Task to carry out:
Beginning with the opening line, restate the following material exactly, up through the line that contains "orthorhombic Cs2Te3 (Cmc21), (131) face".

Records provided:
Calculated properties

tetragonal ZnHgGeS4 (I-4)
functional: DFT (r2SCAN)
computed least direct gap: 1.80 eV

trigonal Rb2ScH2P2O6Cl (P-3m1)
functional: hybrid DFT (HSE06)
computed least direct gap: 6.28 eV

rhombohedral MoMn6O12 (R-3)
functional: DFT (r2SCAN)
net magnetic moment: 0.0 μB per atom

BaSrAuAs (F-43m)
functional: r2SCAN+rVV10
net magnetic moment: 0.0 μB per atom

InTh4S3 (Pm-3m)
functional: DFT (r2SCAN)
formation energy: -1.5 eV per atom

tetragonal Nb3TiO8 (P-4m2)
functional: DFT (r2SCAN)
width of the clear window above the lowest plasmon: 2.21 eV
width of the hyperbolic range of photon energy: 0.26 eV
chroma C*: 45
lightness L*: 47
redness a*: 36
yellowness b*: 27

cubic GaBeB (F-43m), temperature: 300, mass of: Be, mass: 2.0
functional: Boltzmann equation in PET-MAD, on a structure that the potential relaxed and DFT didn't, with Be's mass set to 2
mean lattice thermal conductivity at 300 K by the Boltzmann equation in a learned potential, with one element's mass changed: 38.78 W/(m K)
lattice thermal conductivity in its best direction at 300 K by the Boltzmann equation in a learned potential, with one element's mass changed: 38.78 W/(m K)
lattice thermal conductivity in its worst direction at 300 K by the Boltzmann equation in a learned potential, with one element's mass changed: 38.78 W/(m K)
ratio of the best direction's lattice thermal conductivity to the worst's at 300 K by the Boltzmann equation in a learned potential, with one element's mass changed: 1.00
mean lattice thermal conductivity with one isotope of each element at 300 K by the Boltzmann equation in a learned potential, with one element's mass changed: 46.42 W/(m K)
mean width of the phonons, as a share of their frequency, at 300 K by the Boltzmann equation in a learned potential, with one element's mass changed: 1.54 %

orthorhombic Ta6YO12 (Imm2)
functional: DFT (r2SCAN)
volume: 12 Å³ per atom

orthorhombic Cs2Te3 (Cmc21), (131) face
functional: r2SCAN+rVV10
surface energy: 0.3 J/m²

tetragonal AlTiOs2 (P4/mmm), (201) face
functional: DFT (r2SCAN)
surface energy: 3.1 J/m²

cubic Ta3Bi2Te5 (I-43m), temperature: 600, bands: hse06, carriers: holes, doping: 19
functional: phonons at Γ and the response to a field (r2SCAN+rVV10)
static permittivity, as AMSET was given it: 24.8
polar phonon's effective energy: 16 meV

trigonal VRh11O18 (P3)
functional: r2SCAN+U, with HSE06's ε∞
highest vibration at Γ, with the longitudinal shift: 655 cm⁻¹

hexagonal BiTlSb (P-6m2)
functional: r2SCAN, intrinsic part, bands filled at 300 K
spin Hall conductivity in r2SCAN: 830 ħ/e S/cm
spin Hall conductivity in r2SCAN with the spin along its own flow: 271 ħ/e S/cm

HfTi3N4 (Pm-3m)
functional: Eliashberg theory (on r2SCAN's linear response, with PBEsol's spin-orbit correction)
Sommerfeld coefficient γ in r2SCAN, with any correction for spin-orbit coupling: 14.69 mJ/(mol K²)
superconducting temperature by anisotropic Eliashberg theory in r2SCAN, with any correction for spin-orbit coupling: 14.4 K
electron-phonon coupling λ: 0.87
superconducting temperature by isotropic Eliashberg theory: 13.9 K
spread of the superconducting gap over the Fermi surface in r2SCAN, with any correction for spin-orbit coupling: 34 %
London penetration depth without defects in r2SCAN, with any correction for spin-orbit coupling: 35 nm

trigonal Y9Ba2P8 (P-3m1)
functional: r2SCAN+rVV10
remark: the magnetic order is undecided
net magnetic moment: 0.0 μB per atom

cubic magnesium telluride (F-43m)
functional: DFT (r2SCAN)
electronic permittivity by r2SCAN: 4.97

Answer to this task:
Calculated properties

tetragonal ZnHgGeS4 (I-4)
functional: DFT (r2SCAN)
computed least direct gap: 1.80 eV

trigonal Rb2ScH2P2O6Cl (P-3m1)
functional: hybrid DFT (HSE06)
computed least direct gap: 6.28 eV

rhombohedral MoMn6O12 (R-3)
functional: DFT (r2SCAN)
net magnetic moment: 0.0 μB per atom

BaSrAuAs (F-43m)
functional: r2SCAN+rVV10
net magnetic moment: 0.0 μB per atom

InTh4S3 (Pm-3m)
functional: DFT (r2SCAN)
formation energy: -1.5 eV per atom

tetragonal Nb3TiO8 (P-4m2)
functional: DFT (r2SCAN)
width of the clear window above the lowest plasmon: 2.21 eV
width of the hyperbolic range of photon energy: 0.26 eV
chroma C*: 45
lightness L*: 47
redness a*: 36
yellowness b*: 27

cubic GaBeB (F-43m), temperature: 300, mass of: Be, mass: 2.0
functional: Boltzmann equation in PET-MAD, on a structure that the potential relaxed and DFT didn't, with Be's mass set to 2
mean lattice thermal conductivity at 300 K by the Boltzmann equation in a learned potential, with one element's mass changed: 38.78 W/(m K)
lattice thermal conductivity in its best direction at 300 K by the Boltzmann equation in a learned potential, with one element's mass changed: 38.78 W/(m K)
lattice thermal conductivity in its worst direction at 300 K by the Boltzmann equation in a learned potential, with one element's mass changed: 38.78 W/(m K)
ratio of the best direction's lattice thermal conductivity to the worst's at 300 K by the Boltzmann equation in a learned potential, with one element's mass changed: 1.00
mean lattice thermal conductivity with one isotope of each element at 300 K by the Boltzmann equation in a learned potential, with one element's mass changed: 46.42 W/(m K)
mean width of the phonons, as a share of their frequency, at 300 K by the Boltzmann equation in a learned potential, with one element's mass changed: 1.54 %

orthorhombic Ta6YO12 (Imm2)
functional: DFT (r2SCAN)
volume: 12 Å³ per atom

orthorhombic Cs2Te3 (Cmc21), (131) face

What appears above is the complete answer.